EXERCISE DESCRIPTION> Reply with one number only: the count of lines below that contain the word "found".

MATERIAL FOR THIS EXERCISE>
# # # #

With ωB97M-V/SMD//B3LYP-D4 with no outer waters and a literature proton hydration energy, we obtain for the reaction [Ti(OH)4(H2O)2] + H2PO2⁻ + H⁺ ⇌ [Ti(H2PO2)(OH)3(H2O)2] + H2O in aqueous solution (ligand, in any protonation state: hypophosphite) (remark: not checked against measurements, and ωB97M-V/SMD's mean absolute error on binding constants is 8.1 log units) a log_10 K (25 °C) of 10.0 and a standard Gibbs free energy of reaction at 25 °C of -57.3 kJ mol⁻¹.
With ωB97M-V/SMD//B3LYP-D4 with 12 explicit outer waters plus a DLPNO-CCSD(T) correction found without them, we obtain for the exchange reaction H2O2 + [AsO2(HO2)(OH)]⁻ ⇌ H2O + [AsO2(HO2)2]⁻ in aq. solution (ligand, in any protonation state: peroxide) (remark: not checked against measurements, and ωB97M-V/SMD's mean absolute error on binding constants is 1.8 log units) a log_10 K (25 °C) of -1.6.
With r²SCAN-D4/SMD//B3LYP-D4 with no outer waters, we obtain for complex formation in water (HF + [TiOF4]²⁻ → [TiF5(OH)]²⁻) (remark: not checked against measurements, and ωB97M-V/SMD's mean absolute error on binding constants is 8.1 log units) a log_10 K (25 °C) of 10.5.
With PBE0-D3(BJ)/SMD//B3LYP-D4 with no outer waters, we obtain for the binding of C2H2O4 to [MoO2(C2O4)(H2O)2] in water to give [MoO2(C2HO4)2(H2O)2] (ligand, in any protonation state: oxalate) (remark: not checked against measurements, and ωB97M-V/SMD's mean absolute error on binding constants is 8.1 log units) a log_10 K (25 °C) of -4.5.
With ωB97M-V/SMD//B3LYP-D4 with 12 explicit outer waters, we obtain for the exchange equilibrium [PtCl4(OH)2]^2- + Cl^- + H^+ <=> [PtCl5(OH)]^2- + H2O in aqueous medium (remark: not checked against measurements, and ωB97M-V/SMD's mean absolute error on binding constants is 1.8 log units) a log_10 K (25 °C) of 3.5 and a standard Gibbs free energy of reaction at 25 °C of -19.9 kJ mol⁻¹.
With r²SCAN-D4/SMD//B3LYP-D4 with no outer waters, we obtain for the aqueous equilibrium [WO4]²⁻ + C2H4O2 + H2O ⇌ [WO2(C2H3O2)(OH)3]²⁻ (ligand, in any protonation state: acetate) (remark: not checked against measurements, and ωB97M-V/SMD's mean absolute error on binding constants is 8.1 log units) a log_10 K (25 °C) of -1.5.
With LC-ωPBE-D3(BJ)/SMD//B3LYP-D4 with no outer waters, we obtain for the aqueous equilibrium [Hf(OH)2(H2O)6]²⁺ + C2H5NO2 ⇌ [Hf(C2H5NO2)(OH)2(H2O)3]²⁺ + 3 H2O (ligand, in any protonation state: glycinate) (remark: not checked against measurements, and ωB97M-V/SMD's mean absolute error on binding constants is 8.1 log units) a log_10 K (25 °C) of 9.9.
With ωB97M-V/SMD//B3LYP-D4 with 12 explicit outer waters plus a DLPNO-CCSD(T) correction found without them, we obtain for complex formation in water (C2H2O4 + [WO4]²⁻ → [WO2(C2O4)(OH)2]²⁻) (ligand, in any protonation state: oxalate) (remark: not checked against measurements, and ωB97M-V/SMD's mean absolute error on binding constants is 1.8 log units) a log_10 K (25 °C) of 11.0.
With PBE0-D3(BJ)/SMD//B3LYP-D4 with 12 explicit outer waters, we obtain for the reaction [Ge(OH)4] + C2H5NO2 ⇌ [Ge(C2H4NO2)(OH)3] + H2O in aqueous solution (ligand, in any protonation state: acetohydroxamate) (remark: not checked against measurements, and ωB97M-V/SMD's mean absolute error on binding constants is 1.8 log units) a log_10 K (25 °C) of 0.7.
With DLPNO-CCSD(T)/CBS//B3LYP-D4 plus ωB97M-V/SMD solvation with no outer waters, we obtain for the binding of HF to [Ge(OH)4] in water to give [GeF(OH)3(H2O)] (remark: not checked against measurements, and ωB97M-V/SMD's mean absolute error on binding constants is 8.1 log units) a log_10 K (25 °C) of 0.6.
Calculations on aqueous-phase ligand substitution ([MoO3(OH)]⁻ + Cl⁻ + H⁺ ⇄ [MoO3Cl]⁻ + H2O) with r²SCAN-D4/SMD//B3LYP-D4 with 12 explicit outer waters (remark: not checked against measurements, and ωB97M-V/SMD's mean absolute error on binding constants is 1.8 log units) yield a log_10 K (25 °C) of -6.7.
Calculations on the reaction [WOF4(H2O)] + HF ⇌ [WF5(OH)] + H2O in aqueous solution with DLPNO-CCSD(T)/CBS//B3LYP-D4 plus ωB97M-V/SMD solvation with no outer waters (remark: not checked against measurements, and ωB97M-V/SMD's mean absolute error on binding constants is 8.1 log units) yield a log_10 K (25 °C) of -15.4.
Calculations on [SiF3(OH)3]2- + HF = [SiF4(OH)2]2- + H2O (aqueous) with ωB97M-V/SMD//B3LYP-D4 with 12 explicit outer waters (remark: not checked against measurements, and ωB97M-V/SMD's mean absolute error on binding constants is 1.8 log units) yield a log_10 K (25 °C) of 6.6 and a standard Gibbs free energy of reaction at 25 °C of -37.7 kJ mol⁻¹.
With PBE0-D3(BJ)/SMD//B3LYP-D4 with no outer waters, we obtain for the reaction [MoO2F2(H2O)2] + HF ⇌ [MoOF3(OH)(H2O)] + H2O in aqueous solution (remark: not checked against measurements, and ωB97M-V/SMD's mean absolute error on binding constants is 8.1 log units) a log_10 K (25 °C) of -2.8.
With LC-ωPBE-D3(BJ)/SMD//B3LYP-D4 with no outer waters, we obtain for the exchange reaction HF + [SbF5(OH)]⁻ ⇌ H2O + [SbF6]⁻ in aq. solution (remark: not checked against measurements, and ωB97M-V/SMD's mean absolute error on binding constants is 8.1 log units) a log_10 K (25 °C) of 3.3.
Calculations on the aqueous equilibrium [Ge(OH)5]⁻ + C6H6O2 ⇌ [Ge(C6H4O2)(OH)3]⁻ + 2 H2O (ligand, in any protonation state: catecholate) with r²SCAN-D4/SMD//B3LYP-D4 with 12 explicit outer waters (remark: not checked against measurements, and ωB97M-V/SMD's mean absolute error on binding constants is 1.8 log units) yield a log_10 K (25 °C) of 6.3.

# # # #

TASK OUTPUT> 2